■ EXERCISE DIRECTIONS ■
Output range, inclusive: from the line containing "1. triclinic Mg₇Nb₄O₂₁SnTi" to the line containing "3. Al2SbAs [I-42d], at". Restate those lines from the data below word for word and only those.

■ GIVEN RECORDS ■
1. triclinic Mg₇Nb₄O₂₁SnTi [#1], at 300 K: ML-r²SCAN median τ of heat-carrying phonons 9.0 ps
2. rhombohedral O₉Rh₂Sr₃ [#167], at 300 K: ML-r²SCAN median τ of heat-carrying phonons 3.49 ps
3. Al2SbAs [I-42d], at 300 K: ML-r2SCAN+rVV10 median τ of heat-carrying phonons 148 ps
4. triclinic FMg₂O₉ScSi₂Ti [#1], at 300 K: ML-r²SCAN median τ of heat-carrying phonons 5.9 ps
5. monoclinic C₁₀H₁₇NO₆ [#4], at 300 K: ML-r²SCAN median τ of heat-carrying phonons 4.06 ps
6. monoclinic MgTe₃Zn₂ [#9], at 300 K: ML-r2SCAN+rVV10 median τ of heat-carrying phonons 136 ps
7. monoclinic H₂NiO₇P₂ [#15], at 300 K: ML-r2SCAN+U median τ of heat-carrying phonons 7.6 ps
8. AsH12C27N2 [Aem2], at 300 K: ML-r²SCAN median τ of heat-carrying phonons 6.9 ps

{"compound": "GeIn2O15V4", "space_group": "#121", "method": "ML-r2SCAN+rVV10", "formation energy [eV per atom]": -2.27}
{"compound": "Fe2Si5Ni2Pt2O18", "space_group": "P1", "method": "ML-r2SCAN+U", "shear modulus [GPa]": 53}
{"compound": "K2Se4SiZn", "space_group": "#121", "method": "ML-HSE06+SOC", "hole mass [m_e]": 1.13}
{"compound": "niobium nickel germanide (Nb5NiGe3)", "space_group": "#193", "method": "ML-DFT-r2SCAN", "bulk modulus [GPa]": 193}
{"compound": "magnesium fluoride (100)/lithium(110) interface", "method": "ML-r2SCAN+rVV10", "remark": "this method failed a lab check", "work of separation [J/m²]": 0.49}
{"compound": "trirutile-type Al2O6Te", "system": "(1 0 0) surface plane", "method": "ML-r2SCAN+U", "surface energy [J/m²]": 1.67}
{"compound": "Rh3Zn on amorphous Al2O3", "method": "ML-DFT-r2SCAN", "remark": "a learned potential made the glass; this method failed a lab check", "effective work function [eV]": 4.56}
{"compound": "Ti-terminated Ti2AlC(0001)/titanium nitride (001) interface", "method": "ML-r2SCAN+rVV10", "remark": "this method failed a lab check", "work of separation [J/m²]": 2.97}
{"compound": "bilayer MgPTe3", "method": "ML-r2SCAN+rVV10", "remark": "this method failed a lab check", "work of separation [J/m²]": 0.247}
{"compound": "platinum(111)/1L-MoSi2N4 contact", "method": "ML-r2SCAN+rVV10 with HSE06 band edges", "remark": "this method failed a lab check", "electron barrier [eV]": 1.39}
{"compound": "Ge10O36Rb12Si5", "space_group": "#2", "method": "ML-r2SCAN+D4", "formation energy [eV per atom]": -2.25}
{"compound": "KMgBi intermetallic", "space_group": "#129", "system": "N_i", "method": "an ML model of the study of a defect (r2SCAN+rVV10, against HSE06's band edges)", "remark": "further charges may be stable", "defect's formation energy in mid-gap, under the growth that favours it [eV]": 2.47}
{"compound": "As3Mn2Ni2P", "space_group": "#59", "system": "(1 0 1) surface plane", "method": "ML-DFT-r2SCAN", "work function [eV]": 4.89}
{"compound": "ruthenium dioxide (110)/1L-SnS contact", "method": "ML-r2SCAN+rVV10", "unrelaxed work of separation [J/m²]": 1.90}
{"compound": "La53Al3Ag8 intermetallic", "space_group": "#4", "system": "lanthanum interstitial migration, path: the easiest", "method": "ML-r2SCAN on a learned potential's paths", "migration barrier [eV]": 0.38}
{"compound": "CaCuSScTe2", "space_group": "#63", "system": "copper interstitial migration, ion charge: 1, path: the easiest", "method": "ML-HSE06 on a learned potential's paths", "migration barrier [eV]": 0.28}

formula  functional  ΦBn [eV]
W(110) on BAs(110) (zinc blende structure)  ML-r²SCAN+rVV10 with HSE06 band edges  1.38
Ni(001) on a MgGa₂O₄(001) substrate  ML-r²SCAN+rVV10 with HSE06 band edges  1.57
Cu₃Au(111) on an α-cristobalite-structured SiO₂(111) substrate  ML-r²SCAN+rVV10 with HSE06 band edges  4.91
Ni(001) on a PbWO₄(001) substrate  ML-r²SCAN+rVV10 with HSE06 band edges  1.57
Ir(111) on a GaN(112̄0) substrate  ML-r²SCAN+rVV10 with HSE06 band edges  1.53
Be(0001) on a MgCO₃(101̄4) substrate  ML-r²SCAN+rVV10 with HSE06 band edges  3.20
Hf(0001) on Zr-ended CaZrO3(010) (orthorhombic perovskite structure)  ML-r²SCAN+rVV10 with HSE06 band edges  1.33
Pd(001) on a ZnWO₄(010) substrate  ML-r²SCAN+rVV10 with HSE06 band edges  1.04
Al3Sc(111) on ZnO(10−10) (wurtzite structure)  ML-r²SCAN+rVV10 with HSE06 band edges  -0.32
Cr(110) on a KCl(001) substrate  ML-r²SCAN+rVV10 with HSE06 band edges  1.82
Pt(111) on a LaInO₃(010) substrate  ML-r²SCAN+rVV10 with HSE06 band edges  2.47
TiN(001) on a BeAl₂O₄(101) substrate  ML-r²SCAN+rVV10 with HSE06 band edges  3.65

---

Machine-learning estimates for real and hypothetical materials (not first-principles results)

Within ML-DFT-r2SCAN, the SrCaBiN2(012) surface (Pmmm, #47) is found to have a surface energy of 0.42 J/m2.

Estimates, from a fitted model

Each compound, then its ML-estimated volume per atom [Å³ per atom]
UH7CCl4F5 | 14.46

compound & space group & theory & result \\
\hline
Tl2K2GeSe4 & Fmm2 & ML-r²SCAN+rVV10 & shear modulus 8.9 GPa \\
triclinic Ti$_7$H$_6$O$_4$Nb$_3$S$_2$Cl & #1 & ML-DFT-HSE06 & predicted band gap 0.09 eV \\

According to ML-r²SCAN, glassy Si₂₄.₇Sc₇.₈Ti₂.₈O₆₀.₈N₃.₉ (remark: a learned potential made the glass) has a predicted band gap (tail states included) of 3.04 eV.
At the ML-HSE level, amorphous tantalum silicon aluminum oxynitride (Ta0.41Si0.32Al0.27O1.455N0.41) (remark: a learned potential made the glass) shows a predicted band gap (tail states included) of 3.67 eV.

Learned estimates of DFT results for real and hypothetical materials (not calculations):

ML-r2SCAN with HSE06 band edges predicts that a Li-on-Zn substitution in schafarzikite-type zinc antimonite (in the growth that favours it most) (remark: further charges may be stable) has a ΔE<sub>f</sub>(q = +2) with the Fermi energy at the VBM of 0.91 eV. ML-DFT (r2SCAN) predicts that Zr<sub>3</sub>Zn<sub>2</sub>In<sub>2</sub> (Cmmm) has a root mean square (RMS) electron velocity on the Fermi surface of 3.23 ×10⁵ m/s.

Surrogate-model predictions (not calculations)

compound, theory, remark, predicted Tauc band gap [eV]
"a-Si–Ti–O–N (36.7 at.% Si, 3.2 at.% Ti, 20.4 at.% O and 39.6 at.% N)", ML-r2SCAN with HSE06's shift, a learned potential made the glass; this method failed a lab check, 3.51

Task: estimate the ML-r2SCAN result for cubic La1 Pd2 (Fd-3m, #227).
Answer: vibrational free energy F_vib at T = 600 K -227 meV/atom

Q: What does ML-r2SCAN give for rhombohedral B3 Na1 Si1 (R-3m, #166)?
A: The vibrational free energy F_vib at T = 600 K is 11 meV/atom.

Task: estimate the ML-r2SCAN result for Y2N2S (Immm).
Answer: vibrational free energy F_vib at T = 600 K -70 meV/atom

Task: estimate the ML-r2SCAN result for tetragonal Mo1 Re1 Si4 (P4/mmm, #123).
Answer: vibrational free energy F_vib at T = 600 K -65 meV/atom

■ SOLVED PROBLEM ■
1. triclinic Mg₇Nb₄O₂₁SnTi [#1], at 300 K: ML-r²SCAN median τ of heat-carrying phonons 9.0 ps
2. rhombohedral O₉Rh₂Sr₃ [#167], at 300 K: ML-r²SCAN median τ of heat-carrying phonons 3.49 ps
3. Al2SbAs [I-42d], at 300 K: ML-r2SCAN+rVV10 median τ of heat-carrying phonons 148 ps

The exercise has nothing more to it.